*Work instruction*: All that should appear is the line containing "Q: What does MACE-MPA-0" and the lines after it in the records below, each reproduced exactly.

*Material supplied*:
..........
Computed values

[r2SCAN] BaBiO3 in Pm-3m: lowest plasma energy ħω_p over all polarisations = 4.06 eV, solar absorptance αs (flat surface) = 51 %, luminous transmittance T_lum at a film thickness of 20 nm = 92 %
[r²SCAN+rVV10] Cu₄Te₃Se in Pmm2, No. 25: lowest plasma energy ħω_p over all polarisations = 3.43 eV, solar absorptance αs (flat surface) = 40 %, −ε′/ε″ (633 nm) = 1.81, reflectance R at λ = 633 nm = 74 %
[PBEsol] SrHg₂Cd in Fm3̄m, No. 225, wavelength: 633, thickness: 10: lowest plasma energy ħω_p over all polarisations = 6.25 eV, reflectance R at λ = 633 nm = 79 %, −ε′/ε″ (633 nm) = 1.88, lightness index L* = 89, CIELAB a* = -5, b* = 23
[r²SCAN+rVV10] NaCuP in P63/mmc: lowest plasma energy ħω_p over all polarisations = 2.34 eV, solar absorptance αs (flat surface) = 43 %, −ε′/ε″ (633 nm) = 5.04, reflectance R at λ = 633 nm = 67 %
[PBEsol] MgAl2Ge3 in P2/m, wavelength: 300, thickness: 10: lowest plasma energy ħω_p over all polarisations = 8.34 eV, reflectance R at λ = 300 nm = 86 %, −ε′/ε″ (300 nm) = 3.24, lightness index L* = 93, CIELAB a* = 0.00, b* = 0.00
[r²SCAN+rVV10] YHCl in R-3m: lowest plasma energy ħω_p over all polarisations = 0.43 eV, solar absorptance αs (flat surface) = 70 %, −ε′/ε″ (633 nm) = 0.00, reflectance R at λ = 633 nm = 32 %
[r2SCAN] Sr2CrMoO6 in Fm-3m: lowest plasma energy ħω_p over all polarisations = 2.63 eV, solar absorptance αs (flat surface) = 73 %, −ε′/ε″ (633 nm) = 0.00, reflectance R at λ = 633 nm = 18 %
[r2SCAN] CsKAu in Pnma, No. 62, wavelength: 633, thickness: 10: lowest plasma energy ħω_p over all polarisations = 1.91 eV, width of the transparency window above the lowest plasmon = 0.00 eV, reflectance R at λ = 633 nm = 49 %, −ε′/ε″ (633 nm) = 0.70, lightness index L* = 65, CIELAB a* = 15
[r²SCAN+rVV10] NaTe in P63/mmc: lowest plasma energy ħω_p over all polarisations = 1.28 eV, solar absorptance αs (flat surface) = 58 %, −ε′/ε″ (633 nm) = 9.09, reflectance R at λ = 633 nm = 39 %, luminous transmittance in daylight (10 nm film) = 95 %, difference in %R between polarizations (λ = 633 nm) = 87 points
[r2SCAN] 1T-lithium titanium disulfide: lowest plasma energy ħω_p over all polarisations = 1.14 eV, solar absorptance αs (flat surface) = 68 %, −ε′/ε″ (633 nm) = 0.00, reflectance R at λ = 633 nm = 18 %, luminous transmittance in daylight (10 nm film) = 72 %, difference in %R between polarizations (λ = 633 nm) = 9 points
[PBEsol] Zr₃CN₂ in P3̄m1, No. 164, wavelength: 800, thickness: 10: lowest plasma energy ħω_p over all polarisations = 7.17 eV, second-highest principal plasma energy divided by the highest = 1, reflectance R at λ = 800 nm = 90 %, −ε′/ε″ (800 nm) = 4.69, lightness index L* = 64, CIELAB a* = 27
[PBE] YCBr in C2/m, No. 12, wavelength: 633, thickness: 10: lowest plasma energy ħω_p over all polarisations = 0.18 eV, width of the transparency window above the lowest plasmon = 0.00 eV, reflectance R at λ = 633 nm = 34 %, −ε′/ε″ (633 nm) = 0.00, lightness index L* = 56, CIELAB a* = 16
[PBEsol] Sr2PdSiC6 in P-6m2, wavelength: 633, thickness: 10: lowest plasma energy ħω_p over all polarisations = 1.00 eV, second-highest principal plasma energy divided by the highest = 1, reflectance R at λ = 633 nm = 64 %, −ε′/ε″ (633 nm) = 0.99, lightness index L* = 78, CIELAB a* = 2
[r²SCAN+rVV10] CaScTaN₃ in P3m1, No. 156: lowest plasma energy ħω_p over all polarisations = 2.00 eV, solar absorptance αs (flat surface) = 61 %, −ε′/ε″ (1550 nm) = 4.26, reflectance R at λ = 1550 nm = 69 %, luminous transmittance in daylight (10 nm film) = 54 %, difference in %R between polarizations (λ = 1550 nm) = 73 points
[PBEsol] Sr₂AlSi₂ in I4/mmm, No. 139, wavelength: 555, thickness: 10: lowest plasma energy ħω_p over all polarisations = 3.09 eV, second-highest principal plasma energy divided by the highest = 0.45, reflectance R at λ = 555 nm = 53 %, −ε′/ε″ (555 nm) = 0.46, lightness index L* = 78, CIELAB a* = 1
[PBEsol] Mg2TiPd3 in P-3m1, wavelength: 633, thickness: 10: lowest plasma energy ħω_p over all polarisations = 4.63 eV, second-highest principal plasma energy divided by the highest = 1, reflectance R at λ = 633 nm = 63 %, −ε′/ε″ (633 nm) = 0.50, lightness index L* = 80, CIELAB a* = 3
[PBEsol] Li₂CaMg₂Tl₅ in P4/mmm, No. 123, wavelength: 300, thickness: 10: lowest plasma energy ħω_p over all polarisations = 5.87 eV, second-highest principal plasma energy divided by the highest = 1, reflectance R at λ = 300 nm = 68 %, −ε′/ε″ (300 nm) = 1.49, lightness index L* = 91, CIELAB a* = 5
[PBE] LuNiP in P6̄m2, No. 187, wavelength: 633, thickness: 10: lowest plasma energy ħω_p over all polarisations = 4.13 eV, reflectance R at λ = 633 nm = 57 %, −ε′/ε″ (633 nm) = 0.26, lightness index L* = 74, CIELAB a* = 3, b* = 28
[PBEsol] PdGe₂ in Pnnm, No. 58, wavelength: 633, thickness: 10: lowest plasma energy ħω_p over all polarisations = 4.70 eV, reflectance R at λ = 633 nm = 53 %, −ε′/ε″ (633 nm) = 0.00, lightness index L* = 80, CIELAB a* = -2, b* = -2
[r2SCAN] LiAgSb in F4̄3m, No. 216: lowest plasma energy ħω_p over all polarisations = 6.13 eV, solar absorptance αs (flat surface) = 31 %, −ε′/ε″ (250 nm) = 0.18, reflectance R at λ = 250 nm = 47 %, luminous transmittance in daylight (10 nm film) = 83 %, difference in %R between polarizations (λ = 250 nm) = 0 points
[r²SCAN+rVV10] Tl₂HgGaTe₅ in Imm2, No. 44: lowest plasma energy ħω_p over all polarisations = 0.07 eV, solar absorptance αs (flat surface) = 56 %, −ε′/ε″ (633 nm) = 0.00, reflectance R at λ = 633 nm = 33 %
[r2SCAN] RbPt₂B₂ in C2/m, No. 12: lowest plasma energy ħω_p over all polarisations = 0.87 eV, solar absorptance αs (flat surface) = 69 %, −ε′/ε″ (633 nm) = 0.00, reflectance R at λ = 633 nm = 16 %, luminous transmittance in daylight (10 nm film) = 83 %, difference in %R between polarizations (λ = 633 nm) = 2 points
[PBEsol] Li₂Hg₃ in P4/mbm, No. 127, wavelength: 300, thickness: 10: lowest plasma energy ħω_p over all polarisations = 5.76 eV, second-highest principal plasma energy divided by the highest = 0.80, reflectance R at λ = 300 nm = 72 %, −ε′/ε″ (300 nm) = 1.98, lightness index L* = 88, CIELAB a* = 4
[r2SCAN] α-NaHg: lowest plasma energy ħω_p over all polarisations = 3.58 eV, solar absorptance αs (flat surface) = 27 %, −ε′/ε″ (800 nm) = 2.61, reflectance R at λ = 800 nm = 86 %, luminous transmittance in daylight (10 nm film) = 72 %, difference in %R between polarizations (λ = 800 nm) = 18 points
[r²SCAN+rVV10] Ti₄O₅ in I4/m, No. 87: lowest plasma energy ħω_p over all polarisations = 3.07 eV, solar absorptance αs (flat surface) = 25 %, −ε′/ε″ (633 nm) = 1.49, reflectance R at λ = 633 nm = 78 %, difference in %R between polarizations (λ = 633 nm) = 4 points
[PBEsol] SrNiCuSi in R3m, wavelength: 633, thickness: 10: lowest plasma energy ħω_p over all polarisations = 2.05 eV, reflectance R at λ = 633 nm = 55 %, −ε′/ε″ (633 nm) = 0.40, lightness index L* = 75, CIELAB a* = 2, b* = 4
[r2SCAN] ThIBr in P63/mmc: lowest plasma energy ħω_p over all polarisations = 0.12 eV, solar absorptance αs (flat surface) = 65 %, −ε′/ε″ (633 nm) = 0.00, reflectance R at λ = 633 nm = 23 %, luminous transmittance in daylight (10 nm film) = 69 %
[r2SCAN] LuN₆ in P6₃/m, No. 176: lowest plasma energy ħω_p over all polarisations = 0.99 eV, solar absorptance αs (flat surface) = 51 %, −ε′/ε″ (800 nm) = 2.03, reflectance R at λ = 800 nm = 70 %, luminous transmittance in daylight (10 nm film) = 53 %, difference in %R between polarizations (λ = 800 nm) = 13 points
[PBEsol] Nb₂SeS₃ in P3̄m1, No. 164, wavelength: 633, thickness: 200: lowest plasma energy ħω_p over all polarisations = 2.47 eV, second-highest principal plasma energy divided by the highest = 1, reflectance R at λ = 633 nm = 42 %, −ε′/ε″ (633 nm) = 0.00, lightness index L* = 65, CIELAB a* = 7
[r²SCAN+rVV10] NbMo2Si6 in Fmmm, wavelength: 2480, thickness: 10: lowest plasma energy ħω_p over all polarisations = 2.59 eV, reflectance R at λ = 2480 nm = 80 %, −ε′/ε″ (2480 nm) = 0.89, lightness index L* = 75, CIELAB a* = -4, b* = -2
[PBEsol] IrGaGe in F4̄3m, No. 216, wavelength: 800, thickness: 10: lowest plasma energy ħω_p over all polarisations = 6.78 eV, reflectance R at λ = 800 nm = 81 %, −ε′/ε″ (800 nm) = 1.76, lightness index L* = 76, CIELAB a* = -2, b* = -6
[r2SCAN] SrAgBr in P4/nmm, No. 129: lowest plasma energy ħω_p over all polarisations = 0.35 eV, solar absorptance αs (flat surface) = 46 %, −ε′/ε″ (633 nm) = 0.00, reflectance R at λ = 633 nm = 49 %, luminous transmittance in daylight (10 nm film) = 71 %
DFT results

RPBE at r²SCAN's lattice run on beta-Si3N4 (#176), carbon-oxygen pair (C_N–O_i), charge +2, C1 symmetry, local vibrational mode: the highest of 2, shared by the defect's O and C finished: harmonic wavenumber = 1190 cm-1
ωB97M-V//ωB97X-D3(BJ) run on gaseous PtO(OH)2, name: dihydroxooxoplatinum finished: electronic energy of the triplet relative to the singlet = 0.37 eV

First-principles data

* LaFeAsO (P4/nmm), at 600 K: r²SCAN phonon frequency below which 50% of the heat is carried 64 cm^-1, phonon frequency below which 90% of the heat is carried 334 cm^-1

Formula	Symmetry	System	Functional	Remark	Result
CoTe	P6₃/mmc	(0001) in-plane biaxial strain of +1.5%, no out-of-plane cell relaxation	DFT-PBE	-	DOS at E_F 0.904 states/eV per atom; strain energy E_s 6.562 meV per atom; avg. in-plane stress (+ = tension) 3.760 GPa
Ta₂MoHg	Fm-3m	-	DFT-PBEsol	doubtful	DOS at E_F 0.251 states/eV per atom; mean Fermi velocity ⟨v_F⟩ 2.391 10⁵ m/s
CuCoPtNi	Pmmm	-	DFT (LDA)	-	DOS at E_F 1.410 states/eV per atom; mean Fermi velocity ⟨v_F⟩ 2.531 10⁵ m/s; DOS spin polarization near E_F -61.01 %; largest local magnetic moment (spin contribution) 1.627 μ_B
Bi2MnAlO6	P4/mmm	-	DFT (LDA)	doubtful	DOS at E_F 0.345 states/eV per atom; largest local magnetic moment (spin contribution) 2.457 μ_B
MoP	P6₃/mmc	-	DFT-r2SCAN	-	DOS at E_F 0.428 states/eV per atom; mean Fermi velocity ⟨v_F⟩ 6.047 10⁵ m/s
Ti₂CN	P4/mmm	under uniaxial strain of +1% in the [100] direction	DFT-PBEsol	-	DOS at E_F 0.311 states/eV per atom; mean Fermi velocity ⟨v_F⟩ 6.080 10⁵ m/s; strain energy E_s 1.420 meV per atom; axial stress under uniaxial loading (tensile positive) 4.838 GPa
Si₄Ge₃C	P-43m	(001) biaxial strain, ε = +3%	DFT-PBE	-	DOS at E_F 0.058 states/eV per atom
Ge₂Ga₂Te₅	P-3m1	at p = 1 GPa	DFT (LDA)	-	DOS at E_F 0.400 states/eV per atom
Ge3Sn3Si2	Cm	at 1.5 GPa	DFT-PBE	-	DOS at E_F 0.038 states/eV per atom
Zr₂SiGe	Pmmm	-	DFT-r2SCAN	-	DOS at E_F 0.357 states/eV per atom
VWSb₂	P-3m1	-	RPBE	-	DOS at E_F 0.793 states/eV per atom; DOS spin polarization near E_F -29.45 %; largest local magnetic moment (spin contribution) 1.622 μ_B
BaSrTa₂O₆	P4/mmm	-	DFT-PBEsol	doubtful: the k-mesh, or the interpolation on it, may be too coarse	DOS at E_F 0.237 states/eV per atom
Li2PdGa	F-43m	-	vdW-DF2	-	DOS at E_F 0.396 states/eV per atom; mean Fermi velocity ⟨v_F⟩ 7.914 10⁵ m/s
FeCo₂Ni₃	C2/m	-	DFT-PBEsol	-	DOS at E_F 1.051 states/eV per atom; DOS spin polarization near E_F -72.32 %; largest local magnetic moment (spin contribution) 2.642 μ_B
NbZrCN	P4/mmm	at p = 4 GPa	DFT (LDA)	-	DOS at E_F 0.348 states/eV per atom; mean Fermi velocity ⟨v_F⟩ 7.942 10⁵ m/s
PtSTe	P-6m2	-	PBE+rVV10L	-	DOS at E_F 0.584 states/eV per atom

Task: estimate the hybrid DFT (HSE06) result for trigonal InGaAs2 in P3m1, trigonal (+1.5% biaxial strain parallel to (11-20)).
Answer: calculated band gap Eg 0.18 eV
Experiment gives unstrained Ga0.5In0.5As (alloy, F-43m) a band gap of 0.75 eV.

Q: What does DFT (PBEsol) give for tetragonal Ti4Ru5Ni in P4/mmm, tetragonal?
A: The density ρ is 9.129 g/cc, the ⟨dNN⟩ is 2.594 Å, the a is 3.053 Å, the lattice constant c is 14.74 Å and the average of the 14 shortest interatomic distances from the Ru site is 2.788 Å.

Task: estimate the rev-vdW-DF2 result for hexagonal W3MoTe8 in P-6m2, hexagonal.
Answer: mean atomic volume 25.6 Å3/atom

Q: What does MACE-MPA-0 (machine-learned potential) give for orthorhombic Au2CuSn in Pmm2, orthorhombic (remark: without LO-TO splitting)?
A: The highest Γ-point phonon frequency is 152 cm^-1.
..........
*Answer section*:
Q: What does MACE-MPA-0 (machine-learned potential) give for orthorhombic Au2CuSn in Pmm2, orthorhombic (remark: without LO-TO splitting)?
A: The highest Γ-point phonon frequency is 152 cm^-1.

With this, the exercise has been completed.